#### [YOUR INSTRUCTIONS]
Look through the records below for the line with "According to MS1, A15". Return that line and each one after it up to and including the line with "At the r2SCAN level, NbMo4PtAl2", exactly.

═════ THE DATA

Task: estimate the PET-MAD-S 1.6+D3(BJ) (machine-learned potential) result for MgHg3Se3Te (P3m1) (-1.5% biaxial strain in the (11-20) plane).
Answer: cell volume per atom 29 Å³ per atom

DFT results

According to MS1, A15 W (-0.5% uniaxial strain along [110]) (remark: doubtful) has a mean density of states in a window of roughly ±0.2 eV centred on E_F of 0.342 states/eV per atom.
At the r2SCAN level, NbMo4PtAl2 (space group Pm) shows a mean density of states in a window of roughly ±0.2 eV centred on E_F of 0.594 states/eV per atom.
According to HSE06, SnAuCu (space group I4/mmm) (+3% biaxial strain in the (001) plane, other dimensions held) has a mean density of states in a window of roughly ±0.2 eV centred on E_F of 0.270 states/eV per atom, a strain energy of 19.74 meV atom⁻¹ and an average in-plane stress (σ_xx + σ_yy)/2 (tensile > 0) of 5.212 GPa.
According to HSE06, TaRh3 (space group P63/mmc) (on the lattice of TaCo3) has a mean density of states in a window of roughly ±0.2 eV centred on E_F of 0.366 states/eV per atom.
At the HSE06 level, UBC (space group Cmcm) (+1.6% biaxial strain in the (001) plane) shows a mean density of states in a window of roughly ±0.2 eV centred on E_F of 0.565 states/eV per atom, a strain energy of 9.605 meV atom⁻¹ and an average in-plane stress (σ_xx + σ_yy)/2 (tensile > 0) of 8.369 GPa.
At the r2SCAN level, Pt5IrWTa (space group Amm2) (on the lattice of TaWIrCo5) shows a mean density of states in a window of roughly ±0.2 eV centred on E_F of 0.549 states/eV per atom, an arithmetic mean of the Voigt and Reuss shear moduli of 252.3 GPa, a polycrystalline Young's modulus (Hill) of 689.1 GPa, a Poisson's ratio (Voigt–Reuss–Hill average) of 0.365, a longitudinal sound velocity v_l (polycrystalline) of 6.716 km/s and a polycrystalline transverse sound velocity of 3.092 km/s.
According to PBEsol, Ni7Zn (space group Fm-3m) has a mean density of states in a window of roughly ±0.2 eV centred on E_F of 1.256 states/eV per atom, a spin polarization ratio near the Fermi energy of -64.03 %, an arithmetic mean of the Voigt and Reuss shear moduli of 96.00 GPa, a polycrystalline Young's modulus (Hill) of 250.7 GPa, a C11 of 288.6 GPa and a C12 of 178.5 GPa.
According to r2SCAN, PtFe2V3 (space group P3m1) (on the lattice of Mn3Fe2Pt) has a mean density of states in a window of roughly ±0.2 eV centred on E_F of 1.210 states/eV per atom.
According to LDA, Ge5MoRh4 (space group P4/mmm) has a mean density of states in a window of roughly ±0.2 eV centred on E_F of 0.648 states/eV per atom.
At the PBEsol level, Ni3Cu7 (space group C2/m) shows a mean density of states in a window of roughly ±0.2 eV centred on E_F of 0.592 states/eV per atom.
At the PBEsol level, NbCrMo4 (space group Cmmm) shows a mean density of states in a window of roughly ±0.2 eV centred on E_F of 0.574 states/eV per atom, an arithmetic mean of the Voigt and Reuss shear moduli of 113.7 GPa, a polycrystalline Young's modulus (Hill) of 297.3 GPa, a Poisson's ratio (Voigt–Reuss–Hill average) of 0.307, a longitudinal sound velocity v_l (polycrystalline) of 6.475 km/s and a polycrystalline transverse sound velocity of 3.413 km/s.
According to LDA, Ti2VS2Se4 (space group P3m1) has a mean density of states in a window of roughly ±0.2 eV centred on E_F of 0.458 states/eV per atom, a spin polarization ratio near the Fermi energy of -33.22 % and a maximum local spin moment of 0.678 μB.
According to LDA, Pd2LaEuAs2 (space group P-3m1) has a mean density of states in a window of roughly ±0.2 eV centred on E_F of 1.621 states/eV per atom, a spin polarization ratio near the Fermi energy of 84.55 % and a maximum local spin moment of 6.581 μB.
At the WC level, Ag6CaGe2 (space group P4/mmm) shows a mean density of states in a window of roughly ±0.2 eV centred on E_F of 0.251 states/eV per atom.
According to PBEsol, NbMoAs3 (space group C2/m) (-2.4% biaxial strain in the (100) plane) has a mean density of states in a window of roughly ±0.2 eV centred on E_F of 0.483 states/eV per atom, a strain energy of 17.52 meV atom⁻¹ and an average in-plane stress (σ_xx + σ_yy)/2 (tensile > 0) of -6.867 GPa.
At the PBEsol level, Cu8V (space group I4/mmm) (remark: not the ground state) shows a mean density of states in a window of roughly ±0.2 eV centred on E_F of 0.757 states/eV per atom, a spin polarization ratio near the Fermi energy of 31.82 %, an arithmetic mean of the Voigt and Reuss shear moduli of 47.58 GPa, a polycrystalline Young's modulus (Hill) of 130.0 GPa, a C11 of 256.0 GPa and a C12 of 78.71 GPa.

══════════

#### [RESULT FOR THIS EXERCISE]
According to MS1, A15 W (-0.5% uniaxial strain along [110]) (remark: doubtful) has a mean density of states in a window of roughly ±0.2 eV centred on E_F of 0.342 states/eV per atom.
At the r2SCAN level, NbMo4PtAl2 (space group Pm) shows a mean density of states in a window of roughly ±0.2 eV centred on E_F of 0.594 states/eV per atom.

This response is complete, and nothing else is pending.